** Problem to work on **
Taking the listing below, restate word for word each line from the line with "ordered Ga0.75Al0.25P, I-42m, phosphorus" to the line with "slab, B termination", ends included, and stop there.

########################################

Simulation summary

Crystal, Space group, Case, Theory, Remark, Result, expt.
GaAgSiS4, I-4, aluminum-on-silicon substitution (Al_Si), r²SCAN with HSE06 band edges, further charges may be stable, transition level above valence band (0/-1) 0.66 eV; transition level below conduction band (0/-1) 2.90 eV, -
Ba4TiN4, P-1, interstitial N, r²SCAN with HSE06 band edges, -, transition level above valence band (+1/0) 0.56 eV; transition level below conduction band (+1/0) 1.11 eV; transition level above valence band (0/-1) 0.96 eV; transition level below conduction band (0/-1) 0.71 eV, -
tilasite (CaMgAsO4F), -, "oxygen-site vacancy (V_O), 8f (0.18, 0.44, 0.92), growth conditions giving the lowest defect formation energy", r²SCAN with HSE06 band edges, further charges may be stable, formation energy with Fermi level in mid gap 0.67 eV, -
Mg2SrP2, P-3m1, "(0001) slab, Mg termination above P", r2SCAN meta-GGA, -, tensile surface stress averaged over directions 1.0 N/m, -
sillenite Bi12GeO20, -, "neutral germanium-site vacancy (V_Ge), at the Ge-rich extreme", r2SCAN meta-GGA, -, defect formation energy 7.72 eV, -
Ti3VC2, Imma, "(010) surface, ending in Ti over TiVC2", r2SCAN meta-GGA, -, tensile surface stress averaged over directions 1.3 N/m, -
A-type dysprosium oxide, -, Fe at the Dy position, r²SCAN with HSE06 band edges, 4f levels left out, transition level above valence band (0/-1) 2.76 eV; transition level below conduction band (0/-1) 2.99 eV; transition level above valence band (-1/-2) 4.81 eV; transition level below conduction band (-1/-2) 0.94 eV; transition level above valence band (-2/-3) 5.12 eV; transition level below conduction band (-2/-3) 0.63 eV, -
TiScTe4, P2/m, -, r²SCAN+rVV10, -, nearest neighbours (Ti–Te) 2.78 Å; nearest neighbours (Sc–Te) 2.87 Å, -
praseodymium oxytelluride (Pr2O2Te), I4/mmm, praseodymium-site vacancy (V_Pr), r²SCAN with HSE06 band edges, further charges may be stable, zero phonon line (electron capture at charge -2) 1.79 eV, -
monoclinic hafnium oxide, -, titanium-calcium pair (Ti_Hf–Ca_Hf), PBE0, -, binding energy (positive if they attract) (Ca_Hf(-2) + Ti_Hf(0) → Ca_Hf–Ti_Hf(-2)) 0.35 eV; binding energy (positive if they attract) (Ca_Hf(-2) + Ti_Hf(-1) → Ca_Hf–Ti_Hf(-3)) -0.31 eV, -
beta-rhenium tetrachloride, P2/c, "(010) slab, Cl termination above Cl", r²SCAN+rVV10, -, moment within spheres of topmost atoms (Re) 1.26 μB, -
Na2AgAs, Cmcm, "(001) surface, ending in half a plane of Na2As over Ag, from the bulk band edges", HSE06 hybrid DFT, -, electron affinity 2.49 eV, -
LaSe2, P21/c, "(100) surface, ending in Se over La, from the bulk band edges", r²SCAN+rVV10, -, electron affinity 4.83 eV, -
LiSr2Fe2N3, C2/c, "(010) surface, ending in 2 Sr over N, from the bulk band edges", r2SCAN meta-GGA, -, electron affinity 1.16 eV, -
Hf6C5, C2/m, "(010) surface, ending in half a plane of Hf2C over Hf2C2", r2SCAN meta-GGA, -, work function 2.96 eV, -
ordered Ga0.75Al0.25P, I-42m, phosphorus self-interstitial (P_i), r²SCAN with HSE06 band edges, -, transition level above valence band (+1/0) 1.12 eV; transition level below conduction band (+1/0) 1.17 eV; transition level above valence band (0/-1) 1.30 eV; transition level below conduction band (0/-1) 0.99 eV, -
ordered Bi2Se1.5S1.5, Pmc21, "antisite sulfur on the bismuth sublattice (S_Bi), site multiplicity 2, Wyckoff letter b, coordinates 0.5, 0.21, 0.65", r²SCAN+rVV10 with HSE06 band edges, further charges may be stable, transition level above valence band (+1/-1) 0.95 eV; transition level below conduction band (+1/-1) 0.73 eV, -
cubic yttrium oxide, Ia-3, arsenic-on-oxygen substitution (As_O), r²SCAN with HSE06 band edges, further charges may be stable, emission width at 300 K (hole capture at charge -1) 0.61 eV, -
platinum monoboride (PtB), I4/mmm, "(112) slab, B termination above 2 Pt", r2SCAN meta-GGA, -, work function 5.40 eV, -
rutile SnO2, P42/mnm, "(110) surface, ending in O over Sn2O2, from the bulk band edges", r2SCAN meta-GGA, -, electron affinity 6.48 eV, SnO2 (P42/mnm): electron affinity 4.8 eV
novgorodovaite (Ca2(C2O4)Cl2·2H2O), -, "(110) slab, Ca termination above OH", r2SCAN meta-GGA, -, surface energy 0.45 J/m², -
NbTiC2, R-3m, "(0001) slab, half a layer of Ti termination above C", r2SCAN meta-GGA, -, outer atoms move out from slab middle (Ti) -0.27 Å, -
CaCN2, R-3m, "Dy on Ca's site, in the growth that favours it most", r²SCAN with HSE06 band edges, further charges may be stable, formation energy with Fermi level at valence band top (charge +1) -2.00 eV; formation energy with Fermi level at valence band top (charge -1) 5.99 eV, -
Ba4MgC4N8F2, P21/c, "(100) slab, N termination above C", r2SCAN meta-GGA, -, surface energy 0.57 J/m², -
VCa2O4Cl, Pbcm, "antisite oxygen on the chlorine sublattice (O_Cl), growth conditions giving the lowest defect formation energy", r²SCAN with HSE06 band edges, -, formation energy with Fermi level in mid gap 1.66 eV, -
Y3O4Br, Cmcm, "fluorine-on-oxygen substitution (F_O), 4c site (0, 0.57, 0.25)", r²SCAN with HSE06 band edges, further charges may be stable, emission width at 300 K (hole capture at charge 0) 0.64 eV, -
MnLaSi2, Cmcm, Mo in dilute solid solution, r2SCAN meta-GGA, it replaces Mn, heat of solution at saturation 0.57 eV; change of volume 1.2 Å³ per solute atom; solute moment 0.3 μB, -
Ti3O3N2, Cmcm, "(010) slab, 2 O termination above 2 Ti, from the bulk band edges", HSE06 hybrid DFT, -, electron affinity 4.47 eV, -
ordered Hf0.5Zr0.5Se2, C2/m, "(100) slab, 2 Se termination above HfZr", r²SCAN+rVV10, -, surface energy 0.14 J/m², -
niobium trisulfide-I, P-1, "(001) slab, 2 S termination above 2 S and Nb", r²SCAN+rVV10, -, surface energy 0.17 J/m², -
silver hexaselenohypodiphosphate (Ag2PSe3), P212121, "oxygen-on-selenium substitution (O_Se), 4a position with (x, y, z) = (0.24, 0.2, 0.79)", r²SCAN with HSE06 band edges, -, transition level above valence band (0/-2) 1.40 eV; transition level below conduction band (0/-2) 0.48 eV, -
La5CaTe6, C2/m, "(131) slab, La5CaTe6 termination above La5CaTe6", r²SCAN+rVV10, -, tensile surface stress averaged over directions 1.2 N/m, -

########################################

** Solution for this exercise **
ordered Ga0.75Al0.25P, I-42m, phosphorus self-interstitial (P_i), r²SCAN with HSE06 band edges, -, transition level above valence band (+1/0) 1.12 eV; transition level below conduction band (+1/0) 1.17 eV; transition level above valence band (0/-1) 1.30 eV; transition level below conduction band (0/-1) 0.99 eV, -
ordered Bi2Se1.5S1.5, Pmc21, "antisite sulfur on the bismuth sublattice (S_Bi), site multiplicity 2, Wyckoff letter b, coordinates 0.5, 0.21, 0.65", r²SCAN+rVV10 with HSE06 band edges, further charges may be stable, transition level above valence band (+1/-1) 0.95 eV; transition level below conduction band (+1/-1) 0.73 eV, -
cubic yttrium oxide, Ia-3, arsenic-on-oxygen substitution (As_O), r²SCAN with HSE06 band edges, further charges may be stable, emission width at 300 K (hole capture at charge -1) 0.61 eV, -
platinum monoboride (PtB), I4/mmm, "(112) slab, B termination above 2 Pt", r2SCAN meta-GGA, -, work function 5.40 eV, -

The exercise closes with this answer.